• **PROBLEM DESCRIPTION**
As the lines appear below, please set them down exactly, starting at the first and finishing with the one containing "A: The birefringence at 589 nm is 0.029.".

++++ DATA EXTRACTS ++++

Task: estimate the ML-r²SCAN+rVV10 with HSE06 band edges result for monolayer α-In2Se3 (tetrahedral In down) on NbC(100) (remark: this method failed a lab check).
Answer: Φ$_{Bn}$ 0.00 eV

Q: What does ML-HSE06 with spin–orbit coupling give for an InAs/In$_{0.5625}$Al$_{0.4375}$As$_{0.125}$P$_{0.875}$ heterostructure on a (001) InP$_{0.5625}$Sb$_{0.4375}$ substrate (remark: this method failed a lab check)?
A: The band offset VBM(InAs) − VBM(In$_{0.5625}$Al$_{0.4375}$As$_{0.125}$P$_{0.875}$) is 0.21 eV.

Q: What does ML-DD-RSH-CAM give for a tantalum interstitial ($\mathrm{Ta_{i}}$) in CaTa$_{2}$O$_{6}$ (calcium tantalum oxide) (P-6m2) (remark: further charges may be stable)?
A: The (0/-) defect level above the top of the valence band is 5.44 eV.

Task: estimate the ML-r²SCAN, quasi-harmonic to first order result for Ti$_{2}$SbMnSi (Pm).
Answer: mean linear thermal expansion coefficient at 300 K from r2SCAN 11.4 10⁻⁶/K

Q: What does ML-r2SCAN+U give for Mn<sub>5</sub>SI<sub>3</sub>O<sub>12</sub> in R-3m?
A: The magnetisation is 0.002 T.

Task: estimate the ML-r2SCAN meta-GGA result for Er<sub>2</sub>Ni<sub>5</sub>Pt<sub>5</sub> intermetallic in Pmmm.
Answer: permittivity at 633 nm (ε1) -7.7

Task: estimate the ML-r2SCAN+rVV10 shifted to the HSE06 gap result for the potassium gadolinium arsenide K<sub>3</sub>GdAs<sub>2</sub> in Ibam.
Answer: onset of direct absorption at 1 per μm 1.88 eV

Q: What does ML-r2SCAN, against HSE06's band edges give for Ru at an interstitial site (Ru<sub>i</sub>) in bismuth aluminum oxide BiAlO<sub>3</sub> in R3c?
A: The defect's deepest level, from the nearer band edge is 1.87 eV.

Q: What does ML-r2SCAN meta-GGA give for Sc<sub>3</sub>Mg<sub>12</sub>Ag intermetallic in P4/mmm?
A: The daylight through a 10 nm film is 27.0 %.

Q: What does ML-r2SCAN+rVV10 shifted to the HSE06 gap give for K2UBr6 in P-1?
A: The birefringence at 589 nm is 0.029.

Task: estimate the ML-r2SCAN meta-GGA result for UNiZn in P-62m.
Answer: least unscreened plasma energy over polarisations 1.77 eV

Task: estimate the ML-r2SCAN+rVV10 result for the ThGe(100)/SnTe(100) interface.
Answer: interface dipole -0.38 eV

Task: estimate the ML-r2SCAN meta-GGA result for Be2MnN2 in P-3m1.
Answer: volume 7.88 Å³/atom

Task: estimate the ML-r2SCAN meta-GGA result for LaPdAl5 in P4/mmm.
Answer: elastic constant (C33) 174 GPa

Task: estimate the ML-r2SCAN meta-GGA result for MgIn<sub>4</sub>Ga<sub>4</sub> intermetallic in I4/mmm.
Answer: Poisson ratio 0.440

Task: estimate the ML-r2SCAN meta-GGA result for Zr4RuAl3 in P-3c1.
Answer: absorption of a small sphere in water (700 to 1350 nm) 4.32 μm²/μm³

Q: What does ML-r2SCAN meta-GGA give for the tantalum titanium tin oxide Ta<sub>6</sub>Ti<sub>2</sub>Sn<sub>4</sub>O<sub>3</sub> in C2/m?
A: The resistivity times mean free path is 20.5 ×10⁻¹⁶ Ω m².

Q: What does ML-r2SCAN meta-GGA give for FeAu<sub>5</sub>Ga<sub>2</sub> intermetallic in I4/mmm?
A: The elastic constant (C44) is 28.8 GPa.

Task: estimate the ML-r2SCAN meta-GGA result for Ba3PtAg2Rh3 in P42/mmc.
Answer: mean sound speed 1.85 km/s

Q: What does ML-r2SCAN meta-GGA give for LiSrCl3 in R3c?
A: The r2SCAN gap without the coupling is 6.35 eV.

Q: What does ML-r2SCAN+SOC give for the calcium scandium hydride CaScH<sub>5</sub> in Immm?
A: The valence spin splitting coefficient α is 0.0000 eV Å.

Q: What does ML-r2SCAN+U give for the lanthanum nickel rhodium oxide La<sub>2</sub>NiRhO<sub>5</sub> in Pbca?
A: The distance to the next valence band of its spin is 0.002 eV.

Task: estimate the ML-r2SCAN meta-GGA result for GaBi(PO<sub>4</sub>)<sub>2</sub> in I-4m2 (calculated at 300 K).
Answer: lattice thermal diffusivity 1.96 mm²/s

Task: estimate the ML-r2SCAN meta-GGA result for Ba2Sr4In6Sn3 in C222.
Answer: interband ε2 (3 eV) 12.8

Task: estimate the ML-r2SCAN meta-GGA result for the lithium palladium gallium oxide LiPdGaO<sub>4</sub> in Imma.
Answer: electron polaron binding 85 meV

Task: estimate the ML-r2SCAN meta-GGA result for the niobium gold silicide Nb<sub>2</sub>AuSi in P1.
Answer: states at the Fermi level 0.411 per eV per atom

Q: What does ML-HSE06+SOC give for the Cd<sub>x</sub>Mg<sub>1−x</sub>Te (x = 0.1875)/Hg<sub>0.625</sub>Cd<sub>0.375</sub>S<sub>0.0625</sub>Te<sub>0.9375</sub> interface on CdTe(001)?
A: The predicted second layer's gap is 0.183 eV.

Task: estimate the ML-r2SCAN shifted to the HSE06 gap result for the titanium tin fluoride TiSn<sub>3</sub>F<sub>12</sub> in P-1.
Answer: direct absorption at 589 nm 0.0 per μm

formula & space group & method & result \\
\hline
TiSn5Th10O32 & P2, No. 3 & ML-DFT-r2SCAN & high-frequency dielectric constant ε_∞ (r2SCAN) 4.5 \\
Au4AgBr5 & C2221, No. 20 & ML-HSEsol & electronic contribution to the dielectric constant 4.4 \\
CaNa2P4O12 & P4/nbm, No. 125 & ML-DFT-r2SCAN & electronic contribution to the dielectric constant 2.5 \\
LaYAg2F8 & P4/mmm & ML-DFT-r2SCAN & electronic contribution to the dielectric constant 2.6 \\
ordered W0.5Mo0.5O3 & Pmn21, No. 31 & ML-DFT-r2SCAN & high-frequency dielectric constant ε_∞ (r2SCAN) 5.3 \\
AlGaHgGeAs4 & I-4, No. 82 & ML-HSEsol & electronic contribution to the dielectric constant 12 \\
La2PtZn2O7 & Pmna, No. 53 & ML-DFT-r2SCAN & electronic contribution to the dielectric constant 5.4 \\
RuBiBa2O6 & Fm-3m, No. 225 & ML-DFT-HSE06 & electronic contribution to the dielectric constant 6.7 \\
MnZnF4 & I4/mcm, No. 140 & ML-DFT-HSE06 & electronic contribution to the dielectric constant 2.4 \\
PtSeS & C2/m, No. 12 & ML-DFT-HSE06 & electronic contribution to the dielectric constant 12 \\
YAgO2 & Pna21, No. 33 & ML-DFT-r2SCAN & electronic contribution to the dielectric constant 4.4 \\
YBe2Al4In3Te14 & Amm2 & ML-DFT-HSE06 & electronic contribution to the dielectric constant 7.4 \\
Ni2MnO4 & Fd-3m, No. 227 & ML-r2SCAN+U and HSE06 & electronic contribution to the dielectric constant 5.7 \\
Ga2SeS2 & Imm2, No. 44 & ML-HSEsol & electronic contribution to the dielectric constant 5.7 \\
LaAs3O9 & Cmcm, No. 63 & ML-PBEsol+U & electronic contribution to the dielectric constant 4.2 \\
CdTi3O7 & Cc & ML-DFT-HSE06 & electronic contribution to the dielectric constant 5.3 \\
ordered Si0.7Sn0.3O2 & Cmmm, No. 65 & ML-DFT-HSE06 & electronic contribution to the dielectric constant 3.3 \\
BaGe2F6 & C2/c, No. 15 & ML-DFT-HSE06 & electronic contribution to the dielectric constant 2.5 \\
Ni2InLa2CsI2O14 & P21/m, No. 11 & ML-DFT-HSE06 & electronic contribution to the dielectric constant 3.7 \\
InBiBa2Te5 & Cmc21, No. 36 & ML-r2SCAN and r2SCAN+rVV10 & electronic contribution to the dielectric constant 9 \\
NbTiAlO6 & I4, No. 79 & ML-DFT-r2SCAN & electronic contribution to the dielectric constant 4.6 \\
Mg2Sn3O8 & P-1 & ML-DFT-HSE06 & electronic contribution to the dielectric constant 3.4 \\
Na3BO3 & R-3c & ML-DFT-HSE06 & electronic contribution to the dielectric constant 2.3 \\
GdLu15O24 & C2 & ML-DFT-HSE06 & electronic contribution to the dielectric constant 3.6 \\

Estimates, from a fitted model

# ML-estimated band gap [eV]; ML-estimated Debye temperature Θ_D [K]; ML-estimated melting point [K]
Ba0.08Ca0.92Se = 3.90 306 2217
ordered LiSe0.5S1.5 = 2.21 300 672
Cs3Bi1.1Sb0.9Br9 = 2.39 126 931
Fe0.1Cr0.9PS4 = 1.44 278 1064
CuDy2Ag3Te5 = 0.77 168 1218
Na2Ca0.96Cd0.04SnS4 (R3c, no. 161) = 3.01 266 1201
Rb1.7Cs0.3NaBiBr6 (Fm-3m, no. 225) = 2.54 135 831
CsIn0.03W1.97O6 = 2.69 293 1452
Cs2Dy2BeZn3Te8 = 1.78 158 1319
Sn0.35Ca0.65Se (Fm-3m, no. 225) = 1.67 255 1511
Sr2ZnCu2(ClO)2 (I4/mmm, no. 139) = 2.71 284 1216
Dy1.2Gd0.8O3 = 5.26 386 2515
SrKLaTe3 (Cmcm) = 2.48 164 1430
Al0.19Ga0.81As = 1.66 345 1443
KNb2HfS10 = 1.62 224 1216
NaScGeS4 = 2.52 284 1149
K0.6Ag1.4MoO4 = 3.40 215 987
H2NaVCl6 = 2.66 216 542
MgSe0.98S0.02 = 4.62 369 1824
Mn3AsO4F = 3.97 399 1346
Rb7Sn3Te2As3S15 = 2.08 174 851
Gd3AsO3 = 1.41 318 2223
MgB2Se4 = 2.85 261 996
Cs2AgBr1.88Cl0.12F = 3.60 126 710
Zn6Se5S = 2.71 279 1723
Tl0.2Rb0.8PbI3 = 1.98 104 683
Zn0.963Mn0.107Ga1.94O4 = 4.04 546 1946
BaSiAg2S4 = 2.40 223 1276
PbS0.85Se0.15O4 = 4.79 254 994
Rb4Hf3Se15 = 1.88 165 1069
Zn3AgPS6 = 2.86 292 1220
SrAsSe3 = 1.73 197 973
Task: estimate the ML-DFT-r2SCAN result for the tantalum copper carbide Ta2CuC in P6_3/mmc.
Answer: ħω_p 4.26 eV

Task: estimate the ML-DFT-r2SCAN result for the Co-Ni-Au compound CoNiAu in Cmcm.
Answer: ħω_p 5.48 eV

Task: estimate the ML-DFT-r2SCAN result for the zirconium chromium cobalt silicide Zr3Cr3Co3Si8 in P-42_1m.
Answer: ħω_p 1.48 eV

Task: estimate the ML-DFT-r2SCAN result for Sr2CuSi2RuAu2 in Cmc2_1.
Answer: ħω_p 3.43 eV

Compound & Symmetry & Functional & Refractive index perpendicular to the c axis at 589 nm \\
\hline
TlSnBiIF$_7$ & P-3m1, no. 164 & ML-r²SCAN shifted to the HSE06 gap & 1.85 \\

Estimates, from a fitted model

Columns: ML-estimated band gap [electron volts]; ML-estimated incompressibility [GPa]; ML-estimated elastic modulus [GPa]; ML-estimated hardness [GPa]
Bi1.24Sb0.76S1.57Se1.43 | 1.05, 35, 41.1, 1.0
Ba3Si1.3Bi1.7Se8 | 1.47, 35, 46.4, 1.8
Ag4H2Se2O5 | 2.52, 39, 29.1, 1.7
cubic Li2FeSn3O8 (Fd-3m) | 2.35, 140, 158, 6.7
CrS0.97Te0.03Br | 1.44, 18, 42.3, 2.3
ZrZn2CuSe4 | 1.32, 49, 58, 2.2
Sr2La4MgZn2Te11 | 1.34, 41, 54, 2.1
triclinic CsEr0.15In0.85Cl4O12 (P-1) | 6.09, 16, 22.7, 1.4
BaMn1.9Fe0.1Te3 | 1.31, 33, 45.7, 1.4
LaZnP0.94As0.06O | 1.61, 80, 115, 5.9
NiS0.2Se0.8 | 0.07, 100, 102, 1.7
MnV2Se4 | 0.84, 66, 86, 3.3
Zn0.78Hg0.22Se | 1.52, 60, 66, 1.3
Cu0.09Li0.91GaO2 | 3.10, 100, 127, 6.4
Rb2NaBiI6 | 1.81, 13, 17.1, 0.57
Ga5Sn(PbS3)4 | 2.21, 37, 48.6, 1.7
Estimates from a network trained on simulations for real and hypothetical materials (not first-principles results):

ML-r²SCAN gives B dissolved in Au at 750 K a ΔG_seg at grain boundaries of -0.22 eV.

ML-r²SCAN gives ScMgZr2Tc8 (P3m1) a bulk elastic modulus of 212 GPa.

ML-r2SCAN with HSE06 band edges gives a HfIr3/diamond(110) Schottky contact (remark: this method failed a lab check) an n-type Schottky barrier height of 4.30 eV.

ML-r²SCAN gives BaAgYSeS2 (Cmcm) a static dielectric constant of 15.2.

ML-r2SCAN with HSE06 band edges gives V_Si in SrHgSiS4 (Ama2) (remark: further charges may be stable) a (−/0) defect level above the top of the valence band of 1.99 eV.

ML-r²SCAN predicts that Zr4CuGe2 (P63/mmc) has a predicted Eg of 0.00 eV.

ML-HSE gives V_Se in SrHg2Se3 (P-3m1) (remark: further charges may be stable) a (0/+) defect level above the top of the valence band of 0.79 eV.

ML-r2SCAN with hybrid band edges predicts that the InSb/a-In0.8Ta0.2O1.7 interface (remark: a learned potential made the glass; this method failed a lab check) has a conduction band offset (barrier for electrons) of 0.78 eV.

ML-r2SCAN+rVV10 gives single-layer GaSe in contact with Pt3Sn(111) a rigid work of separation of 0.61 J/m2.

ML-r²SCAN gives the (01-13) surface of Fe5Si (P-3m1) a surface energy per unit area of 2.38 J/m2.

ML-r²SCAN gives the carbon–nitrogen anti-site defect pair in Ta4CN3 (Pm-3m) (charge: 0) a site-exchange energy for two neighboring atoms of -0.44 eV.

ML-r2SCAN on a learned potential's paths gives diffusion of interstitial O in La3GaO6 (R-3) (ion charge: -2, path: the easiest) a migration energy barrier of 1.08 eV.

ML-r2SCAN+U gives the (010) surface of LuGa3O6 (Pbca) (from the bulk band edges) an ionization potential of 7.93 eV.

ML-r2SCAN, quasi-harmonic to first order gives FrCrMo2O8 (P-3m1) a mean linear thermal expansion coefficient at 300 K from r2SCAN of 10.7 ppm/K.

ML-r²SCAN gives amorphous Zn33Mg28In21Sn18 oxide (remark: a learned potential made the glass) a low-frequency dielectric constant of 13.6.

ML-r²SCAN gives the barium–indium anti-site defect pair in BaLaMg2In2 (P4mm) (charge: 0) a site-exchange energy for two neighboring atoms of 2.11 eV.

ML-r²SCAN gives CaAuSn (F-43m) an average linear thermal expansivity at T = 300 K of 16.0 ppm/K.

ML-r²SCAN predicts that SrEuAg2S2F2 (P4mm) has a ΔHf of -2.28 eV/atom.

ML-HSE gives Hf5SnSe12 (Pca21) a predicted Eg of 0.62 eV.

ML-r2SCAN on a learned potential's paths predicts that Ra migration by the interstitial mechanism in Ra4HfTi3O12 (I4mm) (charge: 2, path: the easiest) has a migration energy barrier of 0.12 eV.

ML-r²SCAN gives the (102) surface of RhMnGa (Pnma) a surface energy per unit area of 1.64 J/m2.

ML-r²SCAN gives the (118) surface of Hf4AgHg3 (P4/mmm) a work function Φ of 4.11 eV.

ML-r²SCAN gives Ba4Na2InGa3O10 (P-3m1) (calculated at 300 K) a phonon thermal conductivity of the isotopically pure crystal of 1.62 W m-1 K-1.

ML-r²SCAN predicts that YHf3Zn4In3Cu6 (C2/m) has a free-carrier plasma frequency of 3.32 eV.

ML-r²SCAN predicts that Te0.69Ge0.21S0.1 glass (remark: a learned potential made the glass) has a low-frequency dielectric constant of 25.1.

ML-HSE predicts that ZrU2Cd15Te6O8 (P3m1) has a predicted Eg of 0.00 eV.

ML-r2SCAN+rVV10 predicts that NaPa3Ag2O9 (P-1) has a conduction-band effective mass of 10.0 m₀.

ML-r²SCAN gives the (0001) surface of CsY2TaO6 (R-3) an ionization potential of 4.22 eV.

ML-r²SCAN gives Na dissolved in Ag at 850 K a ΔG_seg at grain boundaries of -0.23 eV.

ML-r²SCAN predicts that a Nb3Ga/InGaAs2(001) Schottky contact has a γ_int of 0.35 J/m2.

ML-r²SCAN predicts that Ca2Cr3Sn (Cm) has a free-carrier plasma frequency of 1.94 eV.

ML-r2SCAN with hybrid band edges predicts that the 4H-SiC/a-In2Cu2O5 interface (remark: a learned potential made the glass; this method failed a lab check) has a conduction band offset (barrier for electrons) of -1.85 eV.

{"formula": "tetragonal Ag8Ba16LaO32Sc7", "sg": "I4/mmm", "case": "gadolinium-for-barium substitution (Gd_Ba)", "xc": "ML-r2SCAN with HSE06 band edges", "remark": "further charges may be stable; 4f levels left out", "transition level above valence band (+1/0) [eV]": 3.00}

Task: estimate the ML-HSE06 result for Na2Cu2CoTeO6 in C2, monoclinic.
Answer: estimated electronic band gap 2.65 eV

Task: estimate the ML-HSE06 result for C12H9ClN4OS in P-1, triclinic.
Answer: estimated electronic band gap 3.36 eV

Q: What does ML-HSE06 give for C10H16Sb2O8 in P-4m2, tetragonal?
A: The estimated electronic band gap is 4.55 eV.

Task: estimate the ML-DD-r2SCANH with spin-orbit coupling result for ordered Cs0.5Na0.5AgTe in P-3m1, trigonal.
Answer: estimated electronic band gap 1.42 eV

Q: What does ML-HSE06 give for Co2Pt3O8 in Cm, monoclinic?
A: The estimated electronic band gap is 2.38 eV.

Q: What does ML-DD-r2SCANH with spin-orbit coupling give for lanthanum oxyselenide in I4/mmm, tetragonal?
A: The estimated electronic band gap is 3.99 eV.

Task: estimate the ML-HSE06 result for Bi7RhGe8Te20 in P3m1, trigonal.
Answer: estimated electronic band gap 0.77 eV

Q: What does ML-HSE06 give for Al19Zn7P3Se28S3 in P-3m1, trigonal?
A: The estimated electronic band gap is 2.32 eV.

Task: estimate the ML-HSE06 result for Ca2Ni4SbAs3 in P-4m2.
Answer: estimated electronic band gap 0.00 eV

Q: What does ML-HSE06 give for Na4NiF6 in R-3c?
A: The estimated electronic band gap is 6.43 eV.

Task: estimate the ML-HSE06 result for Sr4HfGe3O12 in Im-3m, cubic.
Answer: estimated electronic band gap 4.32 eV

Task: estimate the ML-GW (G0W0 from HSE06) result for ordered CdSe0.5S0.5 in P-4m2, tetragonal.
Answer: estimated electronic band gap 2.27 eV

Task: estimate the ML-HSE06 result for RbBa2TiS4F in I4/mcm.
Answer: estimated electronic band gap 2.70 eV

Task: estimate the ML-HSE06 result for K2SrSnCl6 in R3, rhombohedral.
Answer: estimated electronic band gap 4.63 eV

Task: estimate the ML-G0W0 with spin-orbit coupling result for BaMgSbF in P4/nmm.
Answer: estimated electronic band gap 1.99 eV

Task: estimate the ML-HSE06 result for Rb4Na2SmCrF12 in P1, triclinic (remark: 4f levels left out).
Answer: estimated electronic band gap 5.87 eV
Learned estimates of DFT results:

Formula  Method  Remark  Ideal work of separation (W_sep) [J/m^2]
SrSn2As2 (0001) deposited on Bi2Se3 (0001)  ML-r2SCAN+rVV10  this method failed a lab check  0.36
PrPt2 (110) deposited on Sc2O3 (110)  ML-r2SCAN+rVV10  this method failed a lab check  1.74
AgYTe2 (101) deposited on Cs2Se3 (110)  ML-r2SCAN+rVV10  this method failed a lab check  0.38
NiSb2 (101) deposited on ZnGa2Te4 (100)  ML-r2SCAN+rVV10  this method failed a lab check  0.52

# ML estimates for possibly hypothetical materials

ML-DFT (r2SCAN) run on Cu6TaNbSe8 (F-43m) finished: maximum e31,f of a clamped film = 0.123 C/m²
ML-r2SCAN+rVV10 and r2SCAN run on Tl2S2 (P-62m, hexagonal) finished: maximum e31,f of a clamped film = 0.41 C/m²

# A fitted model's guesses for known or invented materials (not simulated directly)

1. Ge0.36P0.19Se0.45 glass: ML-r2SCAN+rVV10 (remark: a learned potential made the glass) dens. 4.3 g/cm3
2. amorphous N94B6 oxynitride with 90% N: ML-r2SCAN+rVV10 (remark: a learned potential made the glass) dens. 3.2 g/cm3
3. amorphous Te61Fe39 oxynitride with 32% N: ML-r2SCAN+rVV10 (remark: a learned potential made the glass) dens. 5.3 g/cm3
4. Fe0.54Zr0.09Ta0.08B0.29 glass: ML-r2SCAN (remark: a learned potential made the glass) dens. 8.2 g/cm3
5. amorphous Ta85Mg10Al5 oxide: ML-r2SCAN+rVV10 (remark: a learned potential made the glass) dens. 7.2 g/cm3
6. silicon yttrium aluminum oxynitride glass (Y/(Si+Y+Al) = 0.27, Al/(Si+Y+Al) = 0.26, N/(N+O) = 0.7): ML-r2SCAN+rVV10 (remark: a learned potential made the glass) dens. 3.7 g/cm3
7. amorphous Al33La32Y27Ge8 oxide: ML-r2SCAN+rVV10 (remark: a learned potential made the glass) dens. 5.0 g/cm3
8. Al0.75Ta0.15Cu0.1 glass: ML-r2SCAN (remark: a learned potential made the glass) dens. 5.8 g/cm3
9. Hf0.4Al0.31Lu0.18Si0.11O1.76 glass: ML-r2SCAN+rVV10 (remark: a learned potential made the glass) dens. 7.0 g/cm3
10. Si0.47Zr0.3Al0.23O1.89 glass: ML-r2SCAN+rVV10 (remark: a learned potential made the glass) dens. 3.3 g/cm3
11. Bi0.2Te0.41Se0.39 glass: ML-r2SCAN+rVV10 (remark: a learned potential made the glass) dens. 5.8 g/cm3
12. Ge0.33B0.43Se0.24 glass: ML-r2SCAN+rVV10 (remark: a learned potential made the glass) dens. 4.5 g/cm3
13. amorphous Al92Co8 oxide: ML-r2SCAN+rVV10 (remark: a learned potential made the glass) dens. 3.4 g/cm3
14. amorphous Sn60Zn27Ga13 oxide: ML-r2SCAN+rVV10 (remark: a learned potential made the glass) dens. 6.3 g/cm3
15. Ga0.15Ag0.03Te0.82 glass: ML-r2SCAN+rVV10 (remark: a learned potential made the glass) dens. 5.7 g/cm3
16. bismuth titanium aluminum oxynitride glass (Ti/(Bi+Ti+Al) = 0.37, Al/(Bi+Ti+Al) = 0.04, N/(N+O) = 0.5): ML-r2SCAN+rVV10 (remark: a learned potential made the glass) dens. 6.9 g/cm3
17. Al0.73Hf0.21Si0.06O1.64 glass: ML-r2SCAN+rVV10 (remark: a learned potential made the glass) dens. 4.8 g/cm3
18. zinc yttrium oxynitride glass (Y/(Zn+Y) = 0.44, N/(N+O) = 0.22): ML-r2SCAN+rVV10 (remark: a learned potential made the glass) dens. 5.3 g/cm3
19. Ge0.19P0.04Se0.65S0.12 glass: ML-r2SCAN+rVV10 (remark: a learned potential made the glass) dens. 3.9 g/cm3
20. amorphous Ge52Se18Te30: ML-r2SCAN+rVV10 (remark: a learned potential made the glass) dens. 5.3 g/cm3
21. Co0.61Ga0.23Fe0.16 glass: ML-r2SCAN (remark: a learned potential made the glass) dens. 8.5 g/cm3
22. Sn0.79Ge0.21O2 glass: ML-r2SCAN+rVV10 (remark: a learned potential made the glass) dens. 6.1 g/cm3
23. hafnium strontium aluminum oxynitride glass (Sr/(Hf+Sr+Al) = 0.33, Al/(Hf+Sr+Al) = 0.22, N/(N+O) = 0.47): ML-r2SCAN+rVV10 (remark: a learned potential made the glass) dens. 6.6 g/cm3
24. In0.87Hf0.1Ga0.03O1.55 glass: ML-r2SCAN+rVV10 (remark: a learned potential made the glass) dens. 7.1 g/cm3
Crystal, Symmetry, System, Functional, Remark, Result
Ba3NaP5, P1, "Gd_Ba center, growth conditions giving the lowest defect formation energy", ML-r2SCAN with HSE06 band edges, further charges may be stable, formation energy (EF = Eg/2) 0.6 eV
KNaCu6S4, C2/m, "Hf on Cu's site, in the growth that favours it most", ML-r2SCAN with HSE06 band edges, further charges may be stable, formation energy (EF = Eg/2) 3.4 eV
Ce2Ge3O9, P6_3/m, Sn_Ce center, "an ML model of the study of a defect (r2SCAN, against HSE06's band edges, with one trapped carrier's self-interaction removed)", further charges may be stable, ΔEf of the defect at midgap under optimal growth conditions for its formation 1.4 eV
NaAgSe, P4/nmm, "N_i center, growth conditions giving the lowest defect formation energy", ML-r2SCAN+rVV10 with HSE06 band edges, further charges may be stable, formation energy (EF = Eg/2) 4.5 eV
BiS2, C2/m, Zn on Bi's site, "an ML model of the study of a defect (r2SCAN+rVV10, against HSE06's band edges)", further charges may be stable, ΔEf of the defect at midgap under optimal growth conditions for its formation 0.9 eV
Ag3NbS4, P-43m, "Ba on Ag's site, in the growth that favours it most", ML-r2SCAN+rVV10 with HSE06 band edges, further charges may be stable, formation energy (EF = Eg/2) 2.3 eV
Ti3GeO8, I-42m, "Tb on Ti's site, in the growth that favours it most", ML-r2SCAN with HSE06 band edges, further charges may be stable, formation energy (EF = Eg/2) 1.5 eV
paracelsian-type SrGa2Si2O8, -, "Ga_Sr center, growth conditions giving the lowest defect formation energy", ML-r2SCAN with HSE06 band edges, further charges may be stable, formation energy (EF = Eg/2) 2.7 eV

++++

• **THE COMPLETED TASK**
Task: estimate the ML-r²SCAN+rVV10 with HSE06 band edges result for monolayer α-In2Se3 (tetrahedral In down) on NbC(100) (remark: this method failed a lab check).
Answer: Φ$_{Bn}$ 0.00 eV

Q: What does ML-HSE06 with spin–orbit coupling give for an InAs/In$_{0.5625}$Al$_{0.4375}$As$_{0.125}$P$_{0.875}$ heterostructure on a (001) InP$_{0.5625}$Sb$_{0.4375}$ substrate (remark: this method failed a lab check)?
A: The band offset VBM(InAs) − VBM(In$_{0.5625}$Al$_{0.4375}$As$_{0.125}$P$_{0.875}$) is 0.21 eV.

Q: What does ML-DD-RSH-CAM give for a tantalum interstitial ($\mathrm{Ta_{i}}$) in CaTa$_{2}$O$_{6}$ (calcium tantalum oxide) (P-6m2) (remark: further charges may be stable)?
A: The (0/-) defect level above the top of the valence band is 5.44 eV.

Task: estimate the ML-r²SCAN, quasi-harmonic to first order result for Ti$_{2}$SbMnSi (Pm).
Answer: mean linear thermal expansion coefficient at 300 K from r2SCAN 11.4 10⁻⁶/K

Q: What does ML-r2SCAN+U give for Mn<sub>5</sub>SI<sub>3</sub>O<sub>12</sub> in R-3m?
A: The magnetisation is 0.002 T.

Task: estimate the ML-r2SCAN meta-GGA result for Er<sub>2</sub>Ni<sub>5</sub>Pt<sub>5</sub> intermetallic in Pmmm.
Answer: permittivity at 633 nm (ε1) -7.7

Task: estimate the ML-r2SCAN+rVV10 shifted to the HSE06 gap result for the potassium gadolinium arsenide K<sub>3</sub>GdAs<sub>2</sub> in Ibam.
Answer: onset of direct absorption at 1 per μm 1.88 eV

Q: What does ML-r2SCAN, against HSE06's band edges give for Ru at an interstitial site (Ru<sub>i</sub>) in bismuth aluminum oxide BiAlO<sub>3</sub> in R3c?
A: The defect's deepest level, from the nearer band edge is 1.87 eV.

Q: What does ML-r2SCAN meta-GGA give for Sc<sub>3</sub>Mg<sub>12</sub>Ag intermetallic in P4/mmm?
A: The daylight through a 10 nm film is 27.0 %.

Q: What does ML-r2SCAN+rVV10 shifted to the HSE06 gap give for K2UBr6 in P-1?
A: The birefringence at 589 nm is 0.029.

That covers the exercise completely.